*Exercise directions*: Give back only the lines in the records below from the one with "energy 0.0 eV \\" to the one with "Ga$_4$Al$_3$P$_3$As$_4$ & Imm2, orthorhombic", both inclusive, word for word.
** Opening The records block **
DFT results

formula & space group & system & functional & remark & result \\
\hline
GaSbSe$_2$Te & P3m1, trigonal & - & r2SCAN+D3(BJ) & - & DOS within ~0.2 eV of E$_F$ 0.097 states/eV per atom; elastic stiffness c11 66.20 GPa; elastic stiffness c12 52.22 GPa; elastic stiffness c13 16.88 GPa; elastic stiffness c33 46.58 GPa; elastic stiffness c44 7.28 GPa \\
CaSnS2 & Imma & - & PET-OMat-S+D3(BJ) (machine-learned potential) & - & Voigt–Reuss–Hill shear modulus 32.42 GPa; Young's modulus (Voigt–Reuss–Hill average) 82.52 GPa; max. Γ phonon freq. (computed cell) 243.2 cm^-1; ΔE relative to the P4/mmm configuration 17.95 meV/atom; Poisson's ratio ν$_H$ in the Hill approximation 0.273; longitudinal sound speed in the polycrystalline material 5.134 km/s \\
NiCo$_2$Cu$_2$Al & Imm2, orthorhombic & on the lattice of IrCo2Cu2Al & PBEsol+DMFT & - & largest lasting magnetic moment of any d shell in the paramagnetic regime 1.174 μ_B; largest equal-time local magnetic moment of any d shell 1.691 μ_B; quasiparticle mass enhancement 1/Z 3.043 \\
Sn$_2$BiNbO$_6$ & R3, rhombohedral & +4.5% uniaxial strain along [11-20], other dimensions held & GW (G0W0 from r2SCAN) & - & calculated band-gap energy 3.2 eV \\
CaCoRuGe$_2$ & F222, orthorhombic & I-4m2 order & DFT-r2SCAN & - & DOS within ~0.4 eV of E$_F$ 0.516 states/eV per atom \\
Ru$_4$Si$_3$Ge & R3, rhombohedral & +2.4% uniaxial strain along [1-100], other dimensions held & TASK & - & calculated smallest direct gap 0.385 eV \\
Zr$_2$NbSn$_2$Se$_{10}$ & P3m1, trigonal & - & DFT-HSE06 & - & calculated band-gap energy 0.0 eV \\
V9Nb2 & C2/m & - & DFT (LDA) & - & DOS within ~0.4 eV of E$_F$ 1.616 states/eV per atom \\
ZrV$_2$C$_2$ & R$\bar{3}$m, rhombohedral & - & DFT-PBEsol & - & DOS within ~0.2 eV of E$_F$ 0.435 states/eV per atom \\
SnZrBr$_6$ & C2/m, monoclinic & - & rev-vdW-DF2 & doubtful & harmonic average of the effective mass of holes over crystal directions 0.444 mₑ \\
Ga$_4$Al$_3$P$_3$As$_4$ & Imm2, orthorhombic & - & DFT-r2SCAN & - & formation energy from the elements -0.6 eV per atom \\
IrRh$_2$Fe$_3$Cu$_2$ & Fmmm, orthorhombic & - & MACE-MPA-0 (machine-learned potential) & - & bulk modulus K 200 GPa \\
** Closing The records block **
*Output of the task*:
Zr$_2$NbSn$_2$Se$_{10}$ & P3m1, trigonal & - & DFT-HSE06 & - & calculated band-gap energy 0.0 eV \\
V9Nb2 & C2/m & - & DFT (LDA) & - & DOS within ~0.4 eV of E$_F$ 1.616 states/eV per atom \\
ZrV$_2$C$_2$ & R$\bar{3}$m, rhombohedral & - & DFT-PBEsol & - & DOS within ~0.2 eV of E$_F$ 0.435 states/eV per atom \\
SnZrBr$_6$ & C2/m, monoclinic & - & rev-vdW-DF2 & doubtful & harmonic average of the effective mass of holes over crystal directions 0.444 mₑ \\
Ga$_4$Al$_3$P$_3$As$_4$ & Imm2, orthorhombic & - & DFT-r2SCAN & - & formation energy from the elements -0.6 eV per atom \\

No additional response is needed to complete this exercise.